Requirement
Return the data below exactly, but only from the line containing "adsorption -4.74 eV" through the line containing "is -16.23 eV.", with both of those lines included.

Provided records
--- --- ---

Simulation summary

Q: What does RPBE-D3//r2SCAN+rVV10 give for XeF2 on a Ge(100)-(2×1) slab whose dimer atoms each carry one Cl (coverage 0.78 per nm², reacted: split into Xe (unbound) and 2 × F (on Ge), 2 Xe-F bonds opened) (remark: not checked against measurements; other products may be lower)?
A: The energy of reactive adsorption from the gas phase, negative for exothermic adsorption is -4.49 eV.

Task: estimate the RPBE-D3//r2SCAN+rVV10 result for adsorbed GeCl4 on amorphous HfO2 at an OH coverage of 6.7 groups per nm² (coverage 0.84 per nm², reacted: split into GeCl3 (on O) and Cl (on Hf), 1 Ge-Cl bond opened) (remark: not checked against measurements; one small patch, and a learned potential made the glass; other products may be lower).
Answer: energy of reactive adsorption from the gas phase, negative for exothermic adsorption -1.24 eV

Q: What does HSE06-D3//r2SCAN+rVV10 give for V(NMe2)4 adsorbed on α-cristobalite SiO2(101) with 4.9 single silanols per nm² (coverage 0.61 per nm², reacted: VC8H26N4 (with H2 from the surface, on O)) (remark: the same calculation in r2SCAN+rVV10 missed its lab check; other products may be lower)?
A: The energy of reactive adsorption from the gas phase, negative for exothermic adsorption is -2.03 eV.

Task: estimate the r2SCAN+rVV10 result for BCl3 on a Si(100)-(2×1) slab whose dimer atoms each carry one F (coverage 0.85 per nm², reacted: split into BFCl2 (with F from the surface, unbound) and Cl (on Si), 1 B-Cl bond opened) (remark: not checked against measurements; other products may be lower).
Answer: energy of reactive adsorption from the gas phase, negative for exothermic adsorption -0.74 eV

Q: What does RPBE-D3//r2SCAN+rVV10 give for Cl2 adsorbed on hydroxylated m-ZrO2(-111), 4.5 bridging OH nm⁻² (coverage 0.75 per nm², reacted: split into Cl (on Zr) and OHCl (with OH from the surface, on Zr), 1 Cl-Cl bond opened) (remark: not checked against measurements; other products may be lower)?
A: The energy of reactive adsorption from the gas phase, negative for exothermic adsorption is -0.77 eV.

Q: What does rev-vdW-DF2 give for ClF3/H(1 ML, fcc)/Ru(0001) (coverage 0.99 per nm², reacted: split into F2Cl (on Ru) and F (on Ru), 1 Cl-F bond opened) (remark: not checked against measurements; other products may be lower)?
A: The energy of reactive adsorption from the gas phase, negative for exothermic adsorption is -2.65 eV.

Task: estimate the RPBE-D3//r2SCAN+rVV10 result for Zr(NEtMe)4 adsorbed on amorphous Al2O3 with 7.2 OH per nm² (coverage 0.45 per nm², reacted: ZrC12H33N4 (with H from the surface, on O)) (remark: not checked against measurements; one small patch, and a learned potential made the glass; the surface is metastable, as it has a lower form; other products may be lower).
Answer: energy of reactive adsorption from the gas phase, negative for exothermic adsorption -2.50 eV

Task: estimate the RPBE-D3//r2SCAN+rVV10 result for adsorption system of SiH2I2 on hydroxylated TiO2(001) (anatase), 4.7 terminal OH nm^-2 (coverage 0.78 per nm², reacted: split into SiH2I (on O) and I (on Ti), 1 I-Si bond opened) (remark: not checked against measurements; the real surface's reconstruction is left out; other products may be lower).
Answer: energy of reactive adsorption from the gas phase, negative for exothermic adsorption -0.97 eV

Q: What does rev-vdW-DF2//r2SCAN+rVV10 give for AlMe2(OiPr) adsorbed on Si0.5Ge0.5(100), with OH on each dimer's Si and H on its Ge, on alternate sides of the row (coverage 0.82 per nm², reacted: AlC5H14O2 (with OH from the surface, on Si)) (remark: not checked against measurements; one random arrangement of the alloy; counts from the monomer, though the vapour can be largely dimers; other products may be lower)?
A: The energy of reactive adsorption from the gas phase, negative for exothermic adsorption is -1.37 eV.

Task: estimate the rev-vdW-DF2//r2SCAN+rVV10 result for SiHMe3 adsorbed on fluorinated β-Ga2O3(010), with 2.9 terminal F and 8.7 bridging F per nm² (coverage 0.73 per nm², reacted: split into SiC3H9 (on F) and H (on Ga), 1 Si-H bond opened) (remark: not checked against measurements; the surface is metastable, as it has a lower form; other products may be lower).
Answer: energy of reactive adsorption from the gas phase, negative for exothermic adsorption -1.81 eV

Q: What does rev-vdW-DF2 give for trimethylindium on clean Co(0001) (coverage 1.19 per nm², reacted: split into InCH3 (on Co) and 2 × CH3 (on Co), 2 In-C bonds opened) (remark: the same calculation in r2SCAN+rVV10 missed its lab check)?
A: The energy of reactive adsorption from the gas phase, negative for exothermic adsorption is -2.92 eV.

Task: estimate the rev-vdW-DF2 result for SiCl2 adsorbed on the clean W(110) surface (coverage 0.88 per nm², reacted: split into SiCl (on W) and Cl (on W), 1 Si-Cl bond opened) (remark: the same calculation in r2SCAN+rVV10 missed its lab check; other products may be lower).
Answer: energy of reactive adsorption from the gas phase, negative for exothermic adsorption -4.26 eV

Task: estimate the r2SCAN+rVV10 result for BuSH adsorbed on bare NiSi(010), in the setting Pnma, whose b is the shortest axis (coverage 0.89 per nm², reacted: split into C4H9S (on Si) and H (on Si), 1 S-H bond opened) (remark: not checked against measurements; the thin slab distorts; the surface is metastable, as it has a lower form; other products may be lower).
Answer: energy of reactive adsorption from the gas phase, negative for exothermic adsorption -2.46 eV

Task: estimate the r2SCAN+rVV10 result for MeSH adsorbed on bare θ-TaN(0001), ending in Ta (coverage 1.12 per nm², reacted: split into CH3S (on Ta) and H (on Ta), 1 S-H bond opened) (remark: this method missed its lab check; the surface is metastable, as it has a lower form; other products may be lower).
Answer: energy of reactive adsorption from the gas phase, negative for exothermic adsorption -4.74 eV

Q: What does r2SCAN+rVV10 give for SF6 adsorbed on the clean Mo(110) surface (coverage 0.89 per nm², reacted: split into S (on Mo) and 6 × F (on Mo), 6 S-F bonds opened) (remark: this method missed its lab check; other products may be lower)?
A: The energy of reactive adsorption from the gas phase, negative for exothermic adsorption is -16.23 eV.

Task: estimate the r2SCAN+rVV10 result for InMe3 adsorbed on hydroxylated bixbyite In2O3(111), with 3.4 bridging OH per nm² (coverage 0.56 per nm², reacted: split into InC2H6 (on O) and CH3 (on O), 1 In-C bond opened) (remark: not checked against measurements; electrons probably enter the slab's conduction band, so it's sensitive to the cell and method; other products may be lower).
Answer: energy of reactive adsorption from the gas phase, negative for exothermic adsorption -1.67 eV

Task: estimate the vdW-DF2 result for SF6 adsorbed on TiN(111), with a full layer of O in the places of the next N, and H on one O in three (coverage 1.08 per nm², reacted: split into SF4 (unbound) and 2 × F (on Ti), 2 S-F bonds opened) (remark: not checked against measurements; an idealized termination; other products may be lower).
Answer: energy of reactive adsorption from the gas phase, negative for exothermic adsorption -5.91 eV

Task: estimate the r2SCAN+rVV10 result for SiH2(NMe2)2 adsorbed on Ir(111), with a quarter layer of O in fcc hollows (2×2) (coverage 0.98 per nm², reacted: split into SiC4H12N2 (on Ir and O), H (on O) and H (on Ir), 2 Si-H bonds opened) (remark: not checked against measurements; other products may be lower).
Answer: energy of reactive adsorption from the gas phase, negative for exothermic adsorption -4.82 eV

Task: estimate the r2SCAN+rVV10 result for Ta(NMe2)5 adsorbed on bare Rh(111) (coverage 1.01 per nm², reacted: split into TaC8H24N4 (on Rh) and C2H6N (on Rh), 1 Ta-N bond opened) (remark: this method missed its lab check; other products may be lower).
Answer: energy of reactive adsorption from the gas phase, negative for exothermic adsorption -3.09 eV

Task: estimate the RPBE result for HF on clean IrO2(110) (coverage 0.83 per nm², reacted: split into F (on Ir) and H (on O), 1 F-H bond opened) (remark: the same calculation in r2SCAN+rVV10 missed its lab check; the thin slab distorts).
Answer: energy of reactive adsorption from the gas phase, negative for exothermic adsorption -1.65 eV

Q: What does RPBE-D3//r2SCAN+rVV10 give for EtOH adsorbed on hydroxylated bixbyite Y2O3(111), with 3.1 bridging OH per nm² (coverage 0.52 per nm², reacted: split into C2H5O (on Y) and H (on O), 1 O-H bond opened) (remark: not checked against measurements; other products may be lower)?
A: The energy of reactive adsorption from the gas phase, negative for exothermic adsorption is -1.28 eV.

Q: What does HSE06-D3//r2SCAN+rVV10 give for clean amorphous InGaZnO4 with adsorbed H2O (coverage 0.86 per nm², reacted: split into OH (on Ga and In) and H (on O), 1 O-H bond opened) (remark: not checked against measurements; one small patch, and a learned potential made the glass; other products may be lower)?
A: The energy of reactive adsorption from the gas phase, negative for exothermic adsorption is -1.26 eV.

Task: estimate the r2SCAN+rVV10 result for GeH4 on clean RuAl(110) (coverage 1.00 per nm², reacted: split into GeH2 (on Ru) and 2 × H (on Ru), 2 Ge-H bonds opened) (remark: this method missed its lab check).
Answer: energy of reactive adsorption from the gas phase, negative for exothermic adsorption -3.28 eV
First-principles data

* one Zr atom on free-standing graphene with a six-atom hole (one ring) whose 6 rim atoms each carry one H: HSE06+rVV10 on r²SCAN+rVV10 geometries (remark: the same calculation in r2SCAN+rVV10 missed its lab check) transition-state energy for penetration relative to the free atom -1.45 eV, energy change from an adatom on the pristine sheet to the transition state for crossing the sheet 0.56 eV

--- --- ---

Answer section
Answer: energy of reactive adsorption from the gas phase, negative for exothermic adsorption -4.74 eV

Q: What does r2SCAN+rVV10 give for SF6 adsorbed on the clean Mo(110) surface (coverage 0.89 per nm², reacted: split into S (on Mo) and 6 × F (on Mo), 6 S-F bonds opened) (remark: this method missed its lab check; other products may be lower)?
A: The energy of reactive adsorption from the gas phase, negative for exothermic adsorption is -16.23 eV.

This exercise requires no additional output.